**REQUIRED WORK:** Below is a block of entries; repeat exactly the lines starting at the line that contains "0.699 states/eV per atom |" and ending at the line that contains "0.304 states/eV per atom |", both included.
________________
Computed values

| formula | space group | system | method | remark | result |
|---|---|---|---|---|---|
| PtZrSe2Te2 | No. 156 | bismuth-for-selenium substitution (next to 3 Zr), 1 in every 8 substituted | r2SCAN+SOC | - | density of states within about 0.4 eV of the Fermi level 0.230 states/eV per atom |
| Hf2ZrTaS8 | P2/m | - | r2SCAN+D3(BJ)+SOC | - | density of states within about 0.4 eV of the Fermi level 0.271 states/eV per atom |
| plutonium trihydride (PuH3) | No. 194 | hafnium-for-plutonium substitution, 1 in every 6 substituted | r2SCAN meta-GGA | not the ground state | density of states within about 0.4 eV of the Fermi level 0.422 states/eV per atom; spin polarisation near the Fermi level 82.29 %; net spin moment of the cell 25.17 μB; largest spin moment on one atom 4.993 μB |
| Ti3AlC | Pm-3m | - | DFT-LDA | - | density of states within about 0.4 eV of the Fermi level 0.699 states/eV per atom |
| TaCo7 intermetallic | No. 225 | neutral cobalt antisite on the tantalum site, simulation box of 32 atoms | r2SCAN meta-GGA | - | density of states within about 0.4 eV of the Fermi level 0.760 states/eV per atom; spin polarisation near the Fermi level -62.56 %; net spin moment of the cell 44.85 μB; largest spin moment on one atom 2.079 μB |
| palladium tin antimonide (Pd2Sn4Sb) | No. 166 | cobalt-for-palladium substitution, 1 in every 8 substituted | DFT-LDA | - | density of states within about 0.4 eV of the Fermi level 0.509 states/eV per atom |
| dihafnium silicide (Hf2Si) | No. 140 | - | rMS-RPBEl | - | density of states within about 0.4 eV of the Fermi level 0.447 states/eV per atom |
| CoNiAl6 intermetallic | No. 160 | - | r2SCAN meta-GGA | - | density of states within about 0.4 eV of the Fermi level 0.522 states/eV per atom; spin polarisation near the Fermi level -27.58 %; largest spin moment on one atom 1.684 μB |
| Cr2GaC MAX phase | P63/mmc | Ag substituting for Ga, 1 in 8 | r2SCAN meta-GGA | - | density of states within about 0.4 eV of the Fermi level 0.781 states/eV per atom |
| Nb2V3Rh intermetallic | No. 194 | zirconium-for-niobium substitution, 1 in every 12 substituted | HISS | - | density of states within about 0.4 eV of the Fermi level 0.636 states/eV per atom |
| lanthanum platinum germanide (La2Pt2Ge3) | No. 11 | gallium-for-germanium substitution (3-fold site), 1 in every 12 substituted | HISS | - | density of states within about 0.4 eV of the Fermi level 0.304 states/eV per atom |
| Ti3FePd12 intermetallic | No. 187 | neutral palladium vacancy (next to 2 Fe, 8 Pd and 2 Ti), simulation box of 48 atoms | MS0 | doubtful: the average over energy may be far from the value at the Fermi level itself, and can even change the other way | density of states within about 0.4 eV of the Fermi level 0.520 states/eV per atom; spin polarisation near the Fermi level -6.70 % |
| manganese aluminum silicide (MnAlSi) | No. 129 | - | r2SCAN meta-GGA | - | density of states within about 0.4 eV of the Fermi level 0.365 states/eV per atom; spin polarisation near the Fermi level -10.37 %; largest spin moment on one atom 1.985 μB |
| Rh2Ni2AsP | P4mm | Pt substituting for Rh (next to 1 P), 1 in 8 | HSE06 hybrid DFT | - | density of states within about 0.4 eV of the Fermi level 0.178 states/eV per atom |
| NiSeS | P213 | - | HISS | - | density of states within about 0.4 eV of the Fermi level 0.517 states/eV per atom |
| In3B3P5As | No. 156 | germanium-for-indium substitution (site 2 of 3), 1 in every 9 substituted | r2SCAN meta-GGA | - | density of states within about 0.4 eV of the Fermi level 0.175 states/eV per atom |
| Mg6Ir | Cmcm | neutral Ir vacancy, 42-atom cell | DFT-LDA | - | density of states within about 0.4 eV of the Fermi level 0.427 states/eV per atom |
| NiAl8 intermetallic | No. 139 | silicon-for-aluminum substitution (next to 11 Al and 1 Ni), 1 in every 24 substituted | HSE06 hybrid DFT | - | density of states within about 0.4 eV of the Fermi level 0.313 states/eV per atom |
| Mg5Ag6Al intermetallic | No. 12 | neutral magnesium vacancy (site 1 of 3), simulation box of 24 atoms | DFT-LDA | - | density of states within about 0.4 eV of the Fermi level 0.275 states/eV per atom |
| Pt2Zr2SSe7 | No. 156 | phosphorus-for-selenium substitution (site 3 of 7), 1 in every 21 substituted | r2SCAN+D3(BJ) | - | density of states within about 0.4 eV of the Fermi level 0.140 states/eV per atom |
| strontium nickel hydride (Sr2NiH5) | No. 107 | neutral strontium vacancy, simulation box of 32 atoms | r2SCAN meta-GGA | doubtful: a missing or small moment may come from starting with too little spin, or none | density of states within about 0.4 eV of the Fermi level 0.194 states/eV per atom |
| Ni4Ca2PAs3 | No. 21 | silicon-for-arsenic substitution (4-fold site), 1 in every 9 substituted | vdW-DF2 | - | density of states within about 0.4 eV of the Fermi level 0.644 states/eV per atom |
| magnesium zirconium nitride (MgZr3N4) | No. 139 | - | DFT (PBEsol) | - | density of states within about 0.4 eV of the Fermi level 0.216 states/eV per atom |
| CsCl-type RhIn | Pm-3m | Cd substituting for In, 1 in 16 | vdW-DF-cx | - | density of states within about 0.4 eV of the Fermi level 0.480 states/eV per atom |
________________
**EXERCISE SOLUTION:**
| Ti3AlC | Pm-3m | - | DFT-LDA | - | density of states within about 0.4 eV of the Fermi level 0.699 states/eV per atom |
| TaCo7 intermetallic | No. 225 | neutral cobalt antisite on the tantalum site, simulation box of 32 atoms | r2SCAN meta-GGA | - | density of states within about 0.4 eV of the Fermi level 0.760 states/eV per atom; spin polarisation near the Fermi level -62.56 %; net spin moment of the cell 44.85 μB; largest spin moment on one atom 2.079 μB |
| palladium tin antimonide (Pd2Sn4Sb) | No. 166 | cobalt-for-palladium substitution, 1 in every 8 substituted | DFT-LDA | - | density of states within about 0.4 eV of the Fermi level 0.509 states/eV per atom |
| dihafnium silicide (Hf2Si) | No. 140 | - | rMS-RPBEl | - | density of states within about 0.4 eV of the Fermi level 0.447 states/eV per atom |
| CoNiAl6 intermetallic | No. 160 | - | r2SCAN meta-GGA | - | density of states within about 0.4 eV of the Fermi level 0.522 states/eV per atom; spin polarisation near the Fermi level -27.58 %; largest spin moment on one atom 1.684 μB |
| Cr2GaC MAX phase | P63/mmc | Ag substituting for Ga, 1 in 8 | r2SCAN meta-GGA | - | density of states within about 0.4 eV of the Fermi level 0.781 states/eV per atom |
| Nb2V3Rh intermetallic | No. 194 | zirconium-for-niobium substitution, 1 in every 12 substituted | HISS | - | density of states within about 0.4 eV of the Fermi level 0.636 states/eV per atom |
| lanthanum platinum germanide (La2Pt2Ge3) | No. 11 | gallium-for-germanium substitution (3-fold site), 1 in every 12 substituted | HISS | - | density of states within about 0.4 eV of the Fermi level 0.304 states/eV per atom |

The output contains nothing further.